## WHAT YOU SHOULD DO
Below is a listing from which only part is wanted; return exactly the lines from the one with "surface, 8.3 Å" up to and including the one with "on the zinc".

## INPUT FOR THIS TASK

{"formula": "FeCo3", "sg": "P-6m2", "case": "(11-20) surface, 4.9 Å film", "xc": "DFT-PBEsol", "remark": "doubtful: the cells may differ in a second way, such as a distortion that only some of them made, so their differences needn't come from the stated change", "electron work function [eV]": 4.41}
{"formula": "TiSnS4", "sg": "Imma", "xc": "DFT (LDA)", "G_Hill [GPa]": 26.42, "modulus of elasticity (Hill average) [GPa]": 66.54, "Poisson's ratio (Voigt–Reuss–Hill average)": 0.259, "longitudinal wave speed cL in a polycrystal [km/s]": 4.538, "shear sound speed (polycrystalline) [km/s]": 2.587, "Debye temperature from elastic constants [K]": 311.9}
{"formula": "SnGe3", "sg": "P3m1", "case": "(11-20) surface, 8.3 Å film, hydrogen-capped", "xc": "DFT (LDA)", "theoretical Eg (direct) [eV]": 1.169}
{"formula": "Zn2CdS2Se", "sg": "P3m1, trigonal", "case": "substitutional gold on the zinc site (next to 3 S and 1 Se), substitution level 1/8", "xc": "DFT-PBE", "remark": "doubtful", "total spin magnetic moment of the cell [μB]": 0.442, "maximum atom-resolved spin moment [μB]": 0.117}
{"formula": "Th2SiGeO8", "sg": "I-4m2, tetragonal", "xc": "HSE03", "theoretical largest eigenvalue gap in the neighborhood of the Fermi level [eV]": 6.043, "theoretical ε(lowest unoccupied) − ε(highest occupied) [eV]": 6.043}
{"formula": "ordered Ga0.8Al0.2P", "sg": "Imm2, orthorhombic", "xc": "r²SCAN+D3(BJ)", "E_f [eV atom⁻¹]": -0.56}
{"formula": "1T-PtSe2", "case": "substitutional phosphorus on the selenium site, substitution level 1/18", "xc": "optB88-vdW", "remark": "doubtful", "N(E) within ~0.4 eV of EF [states/eV per atom]": 0.241}
{"formula": "NiNa2O2", "sg": "C2/m, monoclinic", "case": "substitutional gold on the nickel site, substitution level 1/7", "xc": "BLYP", "theoretical ε(lowest unoccupied) − ε(highest occupied) [eV]": 0.279}
{"formula": "AlH3", "sg": "Pnnm", "case": "(010) surface, 11.0 Å film", "xc": "DFT-PBE", "remark": "doubtful: it includes the strain energy of another functional's geometry", "surface energy σ [J/m2]": 0.46}
{"formula": "wurtzite Si0.5Ge0.5 (10-10) surface", "case": "slab thickness 13.6 Å, H-passivated", "xc": "DFT-PBEsol", "IP [eV]": 4.31}
{"formula": "TiWS2Te2", "sg": "P-6m2, hexagonal", "case": "substitutional arsenic on the tellurium site, substitution level 1/8", "xc": "PBE+D3(BJ)", "energy of substitution [eV]": 0.20}
{"formula": "PtTaSi2 (100) surface", "sg": "Pmn2_1, orthorhombic", "case": "7.0 Å thick", "xc": "DFT-PBEsol", "IP [eV]": 4.65}
{"formula": "Hg3Sr2Ba", "sg": "P-3m1, trigonal", "xc": "SevenNet-l3i5 (machine-learned potential)", "E_f [eV atom⁻¹]": -0.54}
{"formula": "ZnCd4SeS4", "sg": "Cm, monoclinic", "xc": "PET-OMAD-S (machine-learned potential)", "G_Hill [GPa]": 18.96, "modulus of elasticity (Hill average) [GPa]": 51.50, "ω_max(Γ) of the simulation cell [1/cm]": 305.5, "energy relative to the composition-weighted average of Cd4ZnS5 and Cd4ZnSe5 in their Cm forms [meV per atom]": 2.450, "Poisson's ratio (Voigt–Reuss–Hill average)": 0.358, "longitudinal wave speed cL in a polycrystal [km/s]": 4.151}
{"formula": "Fe3Ge", "sg": "Pm-3m, cubic", "xc": "DFT-PBEsol", "unit cell dimension a [Å]": 3.584, "mass per unit volume [g/cm^3]": 8.661, "average nearest-neighbour interatomic distance [Å]": 2.534, "shortest interatomic distance [Å]": 2.534, "expt.": "a = 3.66 Å (cubic L1_2 (ε1))"}
{"formula": "AlGaInAs3", "sg": "Imm2, orthorhombic", "xc": "DFT (r2SCAN)", "unit cell dimension a [Å]": 4.106, "lattice constant b [Å]": 4.112, "cell length c [Å]": 17.48}
{"formula": "TiSn3S4Te2Se2", "sg": "C2/m", "xc": "PET-OMAD-S (machine-learned potential)", "G_Hill [GPa]": 17.44, "modulus of elasticity (Hill average) [GPa]": 45.26, "ω_max(Γ) of the simulation cell [1/cm]": 310.1, "energy relative to the composition-weighted average of TiSn3S4Te4 and TiSn3S4Se4 in their C2/m forms [meV per atom]": -3.530, "Poisson's ratio (Voigt–Reuss–Hill average)": 0.298, "longitudinal wave speed cL in a polycrystal [km/s]": 3.410}
{"formula": "ordered Sn0.5Ge0.5 (11-20) surface", "sg": "P3m1, trigonal", "case": "slab thickness 8.6 Å, H-passivated", "xc": "DFT (LDA)", "electron affinity [eV]": 4.14}
{"formula": "β-Ga2O3 (100) surface", "sg": "C2/m, monoclinic", "case": "12.1 Å thick", "xc": "DFT-PBEsol", "remark": "doubtful: it includes the strain energy of another functional's geometry", "surface energy σ [J/m2]": 0.66}
{"formula": "WNb2CN2", "sg": "P3m1, trigonal", "case": "neutral niobium monovacancy (next to 6 N), 24-atom simulation cell", "xc": "DFT-PBE", "N(E) within ~0.4 eV of EF [states/eV per atom]": 0.320}
{"formula": "AlIn4GaSe6", "case": "sheet", "xc": "PET-OMat-S+D3(BJ) (machine-learned potential)", "remark": "doubtful: the cell and its end members may not have kept one structure", "enthalpy of mixing from the two-dimensional end members AlGa5Se6 and AlIn5Se6 of the same structure type [meV per atom]": -1.565}
{"formula": "SnZn2GeO6", "sg": "R3, rhombohedral", "case": "substitutional gallium on the germanium site, substitution level 1/4", "xc": "DFT-PBE", "energy of substitution [eV]": 1.11}
{"formula": "GaScAlBN4", "sg": "Aem2", "xc": "rev-vdW-DF2", "remark": "doubtful: it includes the strain energy of another functional's geometry", "energy relative to the composition-weighted average of GaAl2BN4 and GaSc2BN4 in their Aem2 forms [meV per atom]": 51.75}
{"formula": "PtSnS2TeSe", "case": "two-dimensional crystal", "xc": "rev-vdW-DF2", "remark": "doubtful: it includes the strain energy of another functional's geometry", "E_f [eV atom⁻¹]": -0.23}
{"formula": "In2GaP2As", "sg": "Imm2", "case": "(100) surface, 4.2 Å film", "xc": "DFT (LDA)", "electron affinity [eV]": 3.70}
{"formula": "ordered W0.5Mo0.5N", "sg": "P-3m1, trigonal", "case": "substitutional vanadium on the tungsten site, substitution level 1/9", "xc": "DFT-PBEsol", "unit cell dimension a [Å]": 2.823, "cell length c [Å]": 5.668, "mean dopant–neighbour distance over the 6 closest atoms [Å]": 2.122, "relative variation of the volume per atom [%]": -0.765}
{"formula": "In2PAs", "sg": "P-4m2", "xc": "HSE06@PBE", "theoretical bandgap [eV]": 0.75}
{"formula": "Al2RuNb", "sg": "I-4m2, tetragonal", "xc": "PET-OMAD-S (machine-learned potential)", "bulk modulus K [GPa]": 167}
{"formula": "GaAl5P2As4", "sg": "Cm", "case": "(010) surface, 18.0 Å film", "xc": "DFT-PBE", "electron affinity [eV]": 4.29}
{"formula": "ScGaPN", "sg": "I-4m2, tetragonal", "xc": "DFT-PBE", "remark": "doubtful: the average over energy may be far from the value at the Fermi level itself, and can even change the other way", "N(E) within ~0.4 eV of EF [states/eV per atom]": 0.207}
{"formula": "Hg3AuO2", "sg": "Pmma, orthorhombic", "xc": "PBE+D3(BJ)", "N(E) within ~0.4 eV of EF [states/eV per atom]": 0.337}
{"formula": "Si2GeC", "sg": "P-4m2", "xc": "PET-OMat-S (machine-learned potential)", "G_Hill [GPa]": 52.37, "modulus of elasticity (Hill average) [GPa]": 136.1, "Poisson's ratio (Voigt–Reuss–Hill average)": 0.300, "longitudinal wave speed cL in a polycrystal [km/s]": 6.931, "shear sound speed (polycrystalline) [km/s]": 3.708, "Debye temperature from elastic constants [K]": 496.2}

## OUTPUT OF THE TASK
{"formula": "SnGe3", "sg": "P3m1", "case": "(11-20) surface, 8.3 Å film, hydrogen-capped", "xc": "DFT (LDA)", "theoretical Eg (direct) [eV]": 1.169}
{"formula": "Zn2CdS2Se", "sg": "P3m1, trigonal", "case": "substitutional gold on the zinc site (next to 3 S and 1 Se), substitution level 1/8", "xc": "DFT-PBE", "remark": "doubtful", "total spin magnetic moment of the cell [μB]": 0.442, "maximum atom-resolved spin moment [μB]": 0.117}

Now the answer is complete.